◆ Required action: Every line in the data below from the one containing "Pt3Se (platinum selenide) 150" down to the one containing "3. orthorhombic SrP10", both included, must be retyped exactly; no other line is to appear.

[Stored items from a collection]

--------------------

rhombohedral CrCo2Ni (0001) surface [No. 166]
functional: ML-DFT-PBEsol
work function: 5.1 eV

glassy KHfOx (K:Hf = 91:9)
functional: ML-r2SCAN+rVV10
remark: a learned potential made the glass
formation energy: -1.8 eV/atom

NbSn/a-Al2O3 interface, with 7 O/nm² at the interface
functional: ML-DFT-r2SCAN
remark: a learned potential made the glass
unrelaxed work of separation: 1.8 J/m²

tetragonal SrCuSF [No. 129], H_{i}
functional: ML-r2SCAN with HSE06 band edges
remark: further charges may be stable
transition level above valence band (+1/0): 1.2 eV

orthorhombic HgS [No. 62], Hg diffusion via vacancies, ion charge: 2, path: the easiest
functional: ML-r2SCAN+rVV10 on a learned potential's paths
migration barrier: 0.6 eV

M'-GdTaO4 (001)/orthorhombic Te2SO7 (110)
functional: ML-r2SCAN+rVV10 with HSE06 band edges
remark: 4f levels left out
valence offset (film less substrate): -0.5 eV

MoFe2P12 [Pbcn], S on P's site, in the growth that favours it most
functional: ML-r2SCAN with HSE06 band edges
remark: further charges may be stable
formation energy with Fermi level in mid gap: 0.6 eV

rhombohedral Zr3Sc2Al7 [No. 166]
functional: ML-DFT-r2SCAN
plasma frequency: 2.8 eV

orthorhombic Cd3ZnS4 [No. 31]
functional: ML-r2SCAN and r2SCAN+rVV10
electronic permittivity: 5.4

orthorhombic YBiO2Se (111) surface [No. 63]
functional: ML-r2SCAN+rVV10
surface energy: 0.9 J/m²

Fe (110) on HfGeO4 (001) (scheelite structure)
functional: ML-r2SCAN+rVV10 with HSE06 band edges
electron barrier: 2.0 eV

P42/mnm MgH2(110) on Fm-3m PbS(110)
functional: ML-r2SCAN+rVV10 with HSE06 band edges
valence offset (film less substrate): -2.4 eV

cubic NiBeSb (110) surface [No. 216]
functional: an ML model of the study of adsorption in HSE06+D4 (starting from r2SCAN+rVV10's structures)
adsorption energy of O by HSE06+D4: -0.8 eV

triclinic C8H10ClN3O2 [No. 2]
functional: ML-r2SCAN+rVV10
mean electron effective mass: 6 electron masses

PbSnO3/Ca0.5Pb0.5SnO3 on LSAT(001)
functional: an ML model of a dielectric-dependent hybrid + SOC
remark: this method failed a lab check
electron barrier from the first layer into the second: 0.6 eV

orthorhombic TaBS [No. 44]
functional: ML-DFT-HSE06
predicted band gap: 0.0 eV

# Surrogate-model predictions for real and hypothetical materials

ML-r2SCAN and r2SCAN+rVV10 predicts that orthorhombic Ag2 Cd1 S4 Si1 (#38) has an ε(0) of 9.
ML-r2SCAN+U and HSE06 gives rhombohedral Ni2 O8 Sn3 (#166) an ε(0) of 10.
ML-r²SCAN predicts that Zn2GaSbN4 (Pm) has an ε(0) of 12.
ML-r2SCAN and r2SCAN+rVV10 gives In2Te2S (I41md) an ε(0) of 9.
ML-r²SCAN predicts that Ca2VN3 (C2/c) has an ε(0) of 19.
ML-r²SCAN gives triclinic Cs1 O3 Ta1 (#2) an ε(0) of 12.
ML-r²SCAN predicts that monoclinic Ge1 O6 Pd1 Sb1 (#15) has an ε(0) of 15.
ML-r2SCAN+U and HSE06 predicts that monoclinic Cr1 O6 Sr1 Te1 (#15) has an ε(0) of 11.
ML-PBEsol+U predicts that tetragonal Cl1 Gd1 O4 Sb2 (#123) has an ε(0) of 31.
ML-r²SCAN gives hexagonal As1 Ga1 O3 (#194) an ε(0) of 15.
ML-r2SCAN and r2SCAN+rVV10 gives monoclinic Cd1 Cs1 Po3 Y1 (#3) an ε(0) of 13.
ML-r²SCAN gives BaCeAl2N4 (Cm) an ε(0) of 23.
Within ML-HSE06, La2Al2S3 (C2/m) is found to have a predicted band gap of 0.0 eV.
Within ML-DD-RSH-CAM with spin-orbit coupling, GaNi2Ti2Sb (P21) is found to have a predicted band gap of 0.6 eV.
Within ML-HSE06, Zn4SiGeO8 (R-3) is found to have a predicted band gap of 4.2 eV.
Within ML-HSE06, PaLa6O6 (R-3) is found to have a predicted band gap of 0.0 eV.
BiRu4Sr2As3 (P-4m2) was studied in ML-HSE06, where its predicted band gap equals 0.0 eV.
Within ML-HSE06, GaFe7MnZn3S16 (C2) is found to have a predicted band gap of 1.8 eV.
PbN2S2 (P212121) was studied in ML-GW (G0W0 from r²SCAN), where its predicted band gap equals 2.7 eV.
PdCu2SrO4 (Ama2) was studied in ML-HSE06, where its predicted band gap equals 2.3 eV.
Sr2BaH12N6 (Pmn21) was studied in ML-GW (G0W0 from r²SCAN), where its predicted band gap equals 5.3 eV.
C13H16N2O4 (P-1) was studied in ML-HSE06, where its predicted band gap equals 3.6 eV.
Au3Bi2Cu3Rb4Cs4 (P21) was studied in ML-G0W0 with spin-orbit coupling, where its predicted band gap equals 1.4 eV.
Cd3ZnTe4 (P-43m) was studied in ML-G0W0 with spin-orbit coupling, where its predicted band gap equals 1.7 eV.
Within ML-HSE06, TiBaF6 (R-3) is found to have a predicted band gap of 7.0 eV.
VZnCa2O6 (I4/m) was studied in ML-HSE06, where its predicted band gap equals 0.0 eV.
La2CaGe6ON10 (P4bm) was studied in ML-HSE06, where its predicted band gap equals 4.1 eV.
Mn2ClBr3 (P213) was studied in ML-HSE06, where its predicted band gap equals 4.5 eV.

Estimates, from a fitted model

Each compound, then its ML-estimated bulk modulus [GPa]
Fe1.69Ni1.31P (iron nickel phosphide) 180
Ag2IrO3 (silver iridium oxide) 130
VFeP0.95Ge0.05 200
GaI (gallium iodide) 20
RbCa2B2H11 26
Y7Ni3 52
Cd2Pr2C10Br2O11 41
intermetallic Eu3W2 41
Pt3Se (platinum selenide) 150
KN2C2F 12
Dy3Ni4Al12 (space group P63/mmc) 100
Ba(IrSb3)4 (space group Im-3) 110
YFe4Sb12 (yttrium iron antimonide) 90
Ni4Sb9.8Sn2.2 80
Ba3MoSb0.8Nb0.2O8.5 74
FeNiO2 (iron nickel oxide) 160
CaTi(GeO3)3 110
Be2FeH6 (beryllium iron hydride) 80
CdSnSb2 48
intermetallic Er2SnPd2 100
BaHf6C8 (barium hafnium carbide) (space group Imm2) 180
Li2Mn2.06Ni1.94O8 (lithium manganese nickel oxide) (space group Fd-3m) 130
LiCeSi (lithium cerium silicide) 50
Na4Sn5O12 (sodium tin oxide) (space group P3) 110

1. trigonal CsK2Ho(PO4)2 (P-3m1), antimony on the oxygen site: ML-HSE06 hybrid DFT (remark: further charges may be stable; 4f levels left out) acceptor level (0/-) below Ec 3.1 eV
2. orthorhombic Ca2YGaSe5 (Cmc21), scandium on the gallium site: ML-r²SCAN+rVV10 with HSE06 band edges (remark: further charges may be stable) acceptor level (0/-) below Ec 0.0 eV
3. orthorhombic SrP10 (Cmc21), oxygen on the phosphorus site: ML-r²SCAN with HSE06 band edges (remark: further charges may be stable) acceptor level (0/-) below Ec 0.8 eV
4. hexagonal SnS2 (P63mc), antimony on the tin site: ML-r²SCAN+rVV10 with HSE06 band edges (remark: further charges may be stable) acceptor level (0/-) below Ec 0.3 eV
5. ZnTa2O6 (Pbcn), C on O's site: ML-HSE06 hybrid DFT (remark: further charges may be stable) acceptor level (0/-) below Ec 2.0 eV
6. CaMgGe (Pnma), interstitial H: ML-DD-RSH-CAM (remark: further charges may be stable) acceptor level (0/-) below Ec 0.2 eV
7. trigonal GeSi8C9 (P3m1), vacant silicon site: ML-r²SCAN with HSE06 band edges (remark: further charges may be stable) acceptor level (0/-) below Ec 1.0 eV
8. tetragonal BaTe3 (P-421m), nitrogen on the tellurium site: ML-DD-RSH-CAM (remark: further charges may be stable) acceptor level (0/-) below Ec 0.9 eV
9. InSe (R3m), I on Se's site: ML-r²SCAN+rVV10 with HSE06 band edges (remark: further charges may be stable) acceptor level (0/-) below Ec 0.0 eV
10. cubic Gd6CoPd7Cl17 (Fm-3m), vacant chlorine site: ML-HSE06 hybrid DFT (remark: further charges may be stable) acceptor level (0/-) below Ec 0.4 eV
11. Ruddlesden-Popper K3Zn2F7, sulfur on the fluorine site: ML-HSE06 hybrid DFT (remark: further charges may be stable) acceptor level (0/-) below Ec 3.5 eV
12. ZrO2 (Pca21), Cr on Zr's site: ML-r²SCAN with HSE06 band edges (remark: further charges may be stable) acceptor level (0/-) below Ec 3.7 eV
13. trigonal GeSe2 (P3221), manganese on the germanium site: ML-HSE06 hybrid DFT (remark: further charges may be stable) acceptor level (0/-) below Ec 1.5 eV
14. SnF4 (I4/mmm), F vacancy: ML-HSE06 hybrid DFT (remark: further charges may be stable) acceptor level (0/-) below Ec 1.0 eV
15. CaSi4C4 (R-3m), Sc on C's site: ML-r²SCAN with HSE06 band edges (remark: further charges may be stable) acceptor level (0/-) below Ec 0.4 eV
16. tetragonal ZnGa2SiAs4 (I-42m), lithium on the zinc site: ML-r²SCAN with HSE06 band edges (remark: further charges may be stable) acceptor level (0/-) below Ec 1.7 eV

Machine-learning estimates for known or invented materials.

At the ML-r2SCANh level, InPF6 (space group R-3m) shows an optical dielectric constant of 2.28.
At the ML-HSE level, Ca2GaSnN3 (space group P21/c) shows an optical dielectric constant of 6.28.
At the ML-HSE level, Li8H12CuK2N12 (space group R-3) shows an optical dielectric constant of 2.96.
At the ML-HSE level, SrAl2(P2O7)2 (space group P-1) shows an optical dielectric constant of 2.55.
According to ML-r²SCAN, BaTc2O8 (space group C2/m) has an optical dielectric constant of 3.18.
At the ML-HSE level, CaLaNb2O3N3 (space group P1) shows an optical dielectric constant of 6.78.
According to ML-HSE, Pb2SmAl3S8 (space group Pn-3m) has an optical dielectric constant of 5.82.
According to ML-HSE, Ra4MgSi2N6 (space group Fddd) has an optical dielectric constant of 5.24.
At the ML-r²SCAN level, Mg4Al3Cd2SbAs2O18 (space group P21/c) shows an optical dielectric constant of 3.45.
At the ML-r²SCAN level, La3Y2ScN6 (space group P3121) shows an optical dielectric constant calculated with r2SCAN of 9.8.
At the ML-HSE level, Ba24Cr7TeO48 (space group Cm) shows an optical dielectric constant of 3.45.
According to ML-r²SCAN, Ta2Be3Al3As2N3O13 (space group P-1) has an optical dielectric constant calculated with r2SCAN of 3.89.
At the ML-HSE level, CdGaAsSe (space group P3m1) shows an optical dielectric constant of 8.5.
According to ML-HSE, AuCu2TaS4 (space group P-42m) has an optical dielectric constant of 5.39.
At the ML-HSE level, La2MgCoS6 (space group P-1) shows an optical dielectric constant of 8.9.
At the ML-r²SCAN level, RbC2N3 (space group Cmc21) shows an optical dielectric constant calculated with r2SCAN of 2.62.
According to ML-B3LYP, La12In3FeO24 (space group P2/c) has an optical dielectric constant of 3.98.
At the ML-r²SCAN level, CsCa(N3)3 (space group C2/c) shows an optical dielectric constant of 2.80.
According to ML-r2SCAN and r2SCAN+rVV10, Sn4Ge2S9O3 (space group Cm) has an optical dielectric constant of 5.24.
At the ML-HSE level, Sr3Ta4O12F2 (space group R-3m) shows an optical dielectric constant of 3.87.
According to ML-r²SCAN, Na2Cu2ZrS4 (space group C2/m) has an optical dielectric constant of 7.73.
According to ML-HSE, BeGa2O4 (space group R-3) has an optical dielectric constant of 3.03.
At the ML-r2SCAN+U and HSE06 level, V4ZnFe4S3O26 (space group I-4) shows an optical dielectric constant of 3.82.
At the ML-r2SCAN and r2SCAN+rVV10 level, Li2SiSe3 (space group Cmc21) shows an optical dielectric constant of 4.71.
Estimates, from a fitted model

# ML-estimated bulk modulus [GPa]; ML-estimated enthalpy of formation [eV/atom]; ML-estimated volume per atom [Å³]; ML-estimated thermal conductivity κ [W/(m K)]
Ta₀.₉₂W₀.₀₈: 206 -0.02 17.9 41
CrAgTe₂: 45.6 -0.32 25 0.64
Cd₂SiS₄: 47.4 -0.82 23 1.6
Sr₂PtO₄: 130 -2.21 14.0 2.8
CaK₂Ge₂O₆: 63 -2.34 15.5 2.3
Zn0.97Mn0.03Se: 64 -0.85 23 9
Tm₀.₉₄Tb₀.₀₆: 45.6 -0.09 30 10
La0.59Sr0.41MnO3: 151 -2.80 11.6 10
Zr₁.₆₈Pt₂Sn₁.₃₂: 161 -0.98 18.6 5.6
Sr₂EuP₂: 41.8 -1.34 30 2.3
C2/c K₂Ti₂Se₅: 25.4 -1.35 27 0.79
CdZrO₃: 159 -2.81 12.9 5.2
Ni₀.₀₆V₀.₉₄: 171 -0.06 13.6 26
NdFe₇O₁₂: 195 -1.99 10.7 5.7
NaInCr₄O₈: 179 -2.28 10.7 5.2
La₂Re₃O₇: 152 -2.43 13.3 2.9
Task: estimate the ML-r²SCAN result for ordered Hg<sub>0.5</sub>Mg<sub>0.5</sub>F<sub>2</sub> in I4/mcm (remark: without LO-TO splitting).
Answer: top zone-centre optical mode 487 cm-1

Q: What does ML-HSE06 give for Cl on O's site in MgTi2O5 in Cmcm (remark: further charges may be stable)?
A: The (1+/0) level relative to the valence band maximum is 4.01 eV.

--------------------

◆ Expected answer:
Pt3Se (platinum selenide) 150
KN2C2F 12
Dy3Ni4Al12 (space group P63/mmc) 100
Ba(IrSb3)4 (space group Im-3) 110
YFe4Sb12 (yttrium iron antimonide) 90
Ni4Sb9.8Sn2.2 80
Ba3MoSb0.8Nb0.2O8.5 74
FeNiO2 (iron nickel oxide) 160
CaTi(GeO3)3 110
Be2FeH6 (beryllium iron hydride) 80
CdSnSb2 48
intermetallic Er2SnPd2 100
BaHf6C8 (barium hafnium carbide) (space group Imm2) 180
Li2Mn2.06Ni1.94O8 (lithium manganese nickel oxide) (space group Fd-3m) 130
LiCeSi (lithium cerium silicide) 50
Na4Sn5O12 (sodium tin oxide) (space group P3) 110

1. trigonal CsK2Ho(PO4)2 (P-3m1), antimony on the oxygen site: ML-HSE06 hybrid DFT (remark: further charges may be stable; 4f levels left out) acceptor level (0/-) below Ec 3.1 eV
2. orthorhombic Ca2YGaSe5 (Cmc21), scandium on the gallium site: ML-r²SCAN+rVV10 with HSE06 band edges (remark: further charges may be stable) acceptor level (0/-) below Ec 0.0 eV
3. orthorhombic SrP10 (Cmc21), oxygen on the phosphorus site: ML-r²SCAN with HSE06 band edges (remark: further charges may be stable) acceptor level (0/-) below Ec 0.8 eV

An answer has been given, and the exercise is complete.